WHAT YOU NEED TO DO >> Out of the material that follows, write out exactly the lines from the line with "arsenide on cadmium" to the line with "According to ML-HSE06+SOC, InSb/CdSe0.3125Te0.6875", both ends included, and no others.

MATERIAL TO PROCESS >>
{"formula": "trinickel silicide on CdZnTe2(001)", "xc": "ML-r2SCAN meta-GGA", "interface energy [J/m²]": 1.36}
{"formula": "dinickel boride on silicon(111)", "xc": "ML-r2SCAN meta-GGA", "interface energy [J/m²]": 0.25}
{"formula": "TiSi on diamond(111)", "xc": "ML-r2SCAN meta-GGA", "interface energy [J/m²]": 2.93}
{"formula": "Au3In on AlAs(001)", "xc": "ML-r2SCAN meta-GGA", "interface energy [J/m²]": 0.42}
{"formula": "thulium on c-BN(001)", "xc": "ML-r2SCAN meta-GGA", "interface energy [J/m²]": 0.64}
{"formula": "strontium on O-terminated diamond(111)", "xc": "ML-r2SCAN meta-GGA", "interface energy [J/m²]": -4.25}
{"formula": "Yb3Ge5 on silicon(110)", "xc": "ML-r2SCAN meta-GGA", "interface energy [J/m²]": 0.60}
{"formula": "RhGa on AlGaSb2(110)", "xc": "ML-r2SCAN meta-GGA", "interface energy [J/m²]": 0.50}
{"formula": "La2Ni3 on aluminum nitride (0001)", "xc": "ML-r2SCAN meta-GGA", "interface energy [J/m²]": 1.35}
{"formula": "zirconium trialuminide on c-BN(001)", "xc": "ML-r2SCAN meta-GGA", "interface energy [J/m²]": 3.04}
{"formula": "Gd3Si5 on InAs(001)", "xc": "ML-r2SCAN meta-GGA", "interface energy [J/m²]": -0.04}
{"formula": "yttrium arsenide on cadmium sulfide (0001)", "xc": "ML-r2SCAN meta-GGA", "interface energy [J/m²]": -0.93}
{"formula": "diplatinum silicide on SiGe(110)", "xc": "ML-r2SCAN meta-GGA", "interface energy [J/m²]": 0.56}
{"formula": "nickel germanide on aluminum nitride (0001)", "xc": "ML-r2SCAN meta-GGA", "interface energy [J/m²]": 2.17}
{"formula": "Zr5Pb3 on InGaAs2(001)", "xc": "ML-r2SCAN meta-GGA", "interface energy [J/m²]": -0.59}
{"formula": "Pd3Pb on InGaP2(110)", "xc": "ML-r2SCAN meta-GGA", "interface energy [J/m²]": 0.08}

Task: estimate the ML-r2SCAN+U result for Sr$_2$MnZrO$_6$ (Fm$\bar{3}$m).
Answer: Θ$_D$ 644 K

Q: What does ML-DFT-r2SCAN give for BeIr$_2$O$_6$ (P321)?
A: The Θ$_D$ is 578 K.

Task: estimate the ML-r2SCAN+U result for Ru$_3$V$_3$Sn$_2$O$_{16}$ (P1).
Answer: Θ$_D$ 597 K

Q: What does ML-DFT-r2SCAN give for Zn$_2$AlAsS$_2$ (Pnma)?
A: The Θ$_D$ is 366 K.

At the ML-HSE06+SOC level, ZnS0.1875Te0.8125/GaAs0.5625Sb0.4375 (substrate: InP(001)) (remark: this method failed a lab check) shows a band offset CBM(GaAs0.5625Sb0.4375) − CBM(ZnS0.1875Te0.8125) of -0.7 eV.
At the ML-HSE06+SOC level, Al0.125Ga0.875P0.625Sb0.375/Al0.4375Ga0.5625As on GaAs(001) (remark: this method failed a lab check) shows a band offset CBM(Al0.4375Ga0.5625As) − CBM(Al0.125Ga0.875P0.625Sb0.375) of 0.0 eV.
At the ML-HSE06+SOC level, In0.6875Al0.3125P/Ge (substrate: GaAs(110)) (remark: this method failed a lab check) shows a band offset CBM(Ge) − CBM(In0.6875Al0.3125P) of -0.2 eV.
According to ML-HSE06+SOC, AlSb/Al0.3125Ga0.6875N (substrate: ZnO(0001)) (remark: this method failed a lab check) has a band offset CBM(Al0.3125Ga0.6875N) − CBM(AlSb) of 0.2 eV.
According to ML-HSE06+SOC, GaSb/In0.9375Al0.0625P on InP(001) (remark: this method failed a lab check) has a band offset CBM(In0.9375Al0.0625P) − CBM(GaSb) of -0.5 eV.
According to ML-HSE06+SOC, InSb/CdSe0.3125Te0.6875 (substrate: InAs(001)) (remark: this method failed a lab check) has a band offset CBM(CdSe0.3125Te0.6875) − CBM(InSb) of -0.1 eV.
According to ML-HSE06+SOC, In0.6875Ga0.3125As/GaAs (substrate: GaAs(001)) (remark: this method failed a lab check) has a band offset CBM(GaAs) − CBM(In0.6875Ga0.3125As) of 0.5 eV.
At the ML-HSE06+SOC level, ZnTe/MgS0.25Se0.5625Te0.1875 (substrate: In0.375Ga0.625As(001)) (remark: this method failed a lab check) shows a band offset CBM(MgS0.25Se0.5625Te0.1875) − CBM(ZnTe) of -0.4 eV.
At the ML-HSE06+SOC level, In0.375Ga0.625P/Al0.625Ga0.375As0.4375P0.5625 on GaAs(001) (remark: this method failed a lab check) shows a band offset CBM(Al0.625Ga0.375As0.4375P0.5625) − CBM(In0.375Ga0.625P) of -0.2 eV.
According to ML-HSE06+SOC, Hg0.5625Cd0.4375Se/Cd0.1875Mg0.8125S on CdS(001) (remark: this method failed a lab check) has a band offset CBM(Cd0.1875Mg0.8125S) − CBM(Hg0.5625Cd0.4375Se) of 1.7 eV.
At the ML-HSE06+SOC level, GaAs0.5Sb0.5/In0.8125Al0.1875P0.625Sb0.375 (substrate: In0.25Al0.75As(001)) (remark: this method failed a lab check) shows a band offset CBM(In0.8125Al0.1875P0.625Sb0.375) − CBM(GaAs0.5Sb0.5) of 0.0 eV.
According to ML-HSE06+SOC, In0.125Ga0.875N/In0.25Ga0.75N (substrate: Cd0.125Zn0.875O(0001)) (remark: this method failed a lab check) has a band offset CBM(In0.25Ga0.75N) − CBM(In0.125Ga0.875N) of -0.3 eV.
At the ML-HSE06+SOC level, GaSb/Ga0.875Al0.125As0.375Sb0.625 on GaSb(001) (remark: this method failed a lab check) shows a band offset CBM(Ga0.875Al0.125As0.375Sb0.625) − CBM(GaSb) of -0.3 eV.
According to ML-HSE06+SOC, In0.0625Al0.375Ga0.5625Sb/Al0.875Ga0.125As0.125Sb0.875 (substrate: GaSb(001)) (remark: this method failed a lab check) has a band offset CBM(Al0.875Ga0.125As0.125Sb0.875) − CBM(In0.0625Al0.375Ga0.5625Sb) of 0.1 eV.
According to ML-HSE06+SOC, In0.4375Ga0.5625As0.75P0.25/InAs0.25P0.75 (substrate: InP(001)) (remark: this method failed a lab check) has a band offset CBM(InAs0.25P0.75) − CBM(In0.4375Ga0.5625As0.75P0.25) of 0.1 eV.
At the ML-HSE06+SOC level, In0.6875Al0.0625Ga0.25As/In0.5Al0.5As0.875Sb0.125 on InSb(001) (remark: this method failed a lab check) shows a band offset CBM(In0.5Al0.5As0.875Sb0.125) − CBM(In0.6875Al0.0625Ga0.25As) of 0.5 eV.
According to ML-HSE06+SOC, Al0.6875Ga0.3125P0.0625Sb0.9375/InAs (substrate: AlAs0.25Sb0.75(001)) (remark: this method failed a lab check) has a band offset CBM(InAs) − CBM(Al0.6875Ga0.3125P0.0625Sb0.9375) of -1.3 eV.
According to ML-HSE06+SOC, GaAs/In0.5Al0.5As0.5P0.5 (substrate: InP(001)) (remark: this method failed a lab check) has a band offset CBM(In0.5Al0.5As0.5P0.5) − CBM(GaAs) of 0.5 eV.
At the ML-HSE06+SOC level, GaAs/Al0.6875Ga0.3125As0.5625Sb0.4375 (substrate: GaAs(110)) (remark: this method failed a lab check) shows a band offset CBM(Al0.6875Ga0.3125As0.5625Sb0.4375) − CBM(GaAs) of 0.0 eV.
According to ML-HSE06+SOC, Hg0.5Cd0.5Te/Cd0.875Mg0.125Se0.1875Te0.8125 (substrate: CdTe(001)) (remark: this method failed a lab check) has a band offset CBM(Cd0.875Mg0.125Se0.1875Te0.8125) − CBM(Hg0.5Cd0.5Te) of 0.5 eV.
At the ML-HSE06+SOC level, GaP0.9375Sb0.0625/AlP (substrate: GaAs(110)) (remark: this method failed a lab check) shows a band offset CBM(AlP) − CBM(GaP0.9375Sb0.0625) of -0.3 eV.
At the ML-HSE06+SOC level, GaSb/In0.4375Al0.5625Sb (substrate: InP(001)) (remark: this method failed a lab check) shows a band offset CBM(In0.4375Al0.5625Sb) − CBM(GaSb) of -0.1 eV.
According to ML-HSE06+SOC, Al0.8125Ga0.1875As/In0.8125Ga0.1875P on InP(001) (remark: this method failed a lab check) has a band offset CBM(In0.8125Ga0.1875P) − CBM(Al0.8125Ga0.1875As) of -0.3 eV.
At the ML-HSE06+SOC level, In0.75Al0.25P0.9375Sb0.0625/AlAs0.5625P0.4375 (substrate: GaAs(001)) (remark: this method failed a lab check) shows a band offset CBM(AlAs0.5625P0.4375) − CBM(In0.75Al0.25P0.9375Sb0.0625) of -0.2 eV.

REPLY TO THE EXERCISE >>
{"formula": "yttrium arsenide on cadmium sulfide (0001)", "xc": "ML-r2SCAN meta-GGA", "interface energy [J/m²]": -0.93}
{"formula": "diplatinum silicide on SiGe(110)", "xc": "ML-r2SCAN meta-GGA", "interface energy [J/m²]": 0.56}
{"formula": "nickel germanide on aluminum nitride (0001)", "xc": "ML-r2SCAN meta-GGA", "interface energy [J/m²]": 2.17}
{"formula": "Zr5Pb3 on InGaAs2(001)", "xc": "ML-r2SCAN meta-GGA", "interface energy [J/m²]": -0.59}
{"formula": "Pd3Pb on InGaP2(110)", "xc": "ML-r2SCAN meta-GGA", "interface energy [J/m²]": 0.08}

Task: estimate the ML-r2SCAN+U result for Sr$_2$MnZrO$_6$ (Fm$\bar{3}$m).
Answer: Θ$_D$ 644 K

Q: What does ML-DFT-r2SCAN give for BeIr$_2$O$_6$ (P321)?
A: The Θ$_D$ is 578 K.

Task: estimate the ML-r2SCAN+U result for Ru$_3$V$_3$Sn$_2$O$_{16}$ (P1).
Answer: Θ$_D$ 597 K

Q: What does ML-DFT-r2SCAN give for Zn$_2$AlAsS$_2$ (Pnma)?
A: The Θ$_D$ is 366 K.

At the ML-HSE06+SOC level, ZnS0.1875Te0.8125/GaAs0.5625Sb0.4375 (substrate: InP(001)) (remark: this method failed a lab check) shows a band offset CBM(GaAs0.5625Sb0.4375) − CBM(ZnS0.1875Te0.8125) of -0.7 eV.
At the ML-HSE06+SOC level, Al0.125Ga0.875P0.625Sb0.375/Al0.4375Ga0.5625As on GaAs(001) (remark: this method failed a lab check) shows a band offset CBM(Al0.4375Ga0.5625As) − CBM(Al0.125Ga0.875P0.625Sb0.375) of 0.0 eV.
At the ML-HSE06+SOC level, In0.6875Al0.3125P/Ge (substrate: GaAs(110)) (remark: this method failed a lab check) shows a band offset CBM(Ge) − CBM(In0.6875Al0.3125P) of -0.2 eV.
According to ML-HSE06+SOC, AlSb/Al0.3125Ga0.6875N (substrate: ZnO(0001)) (remark: this method failed a lab check) has a band offset CBM(Al0.3125Ga0.6875N) − CBM(AlSb) of 0.2 eV.
According to ML-HSE06+SOC, GaSb/In0.9375Al0.0625P on InP(001) (remark: this method failed a lab check) has a band offset CBM(In0.9375Al0.0625P) − CBM(GaSb) of -0.5 eV.
According to ML-HSE06+SOC, InSb/CdSe0.3125Te0.6875 (substrate: InAs(001)) (remark: this method failed a lab check) has a band offset CBM(CdSe0.3125Te0.6875) − CBM(InSb) of -0.1 eV.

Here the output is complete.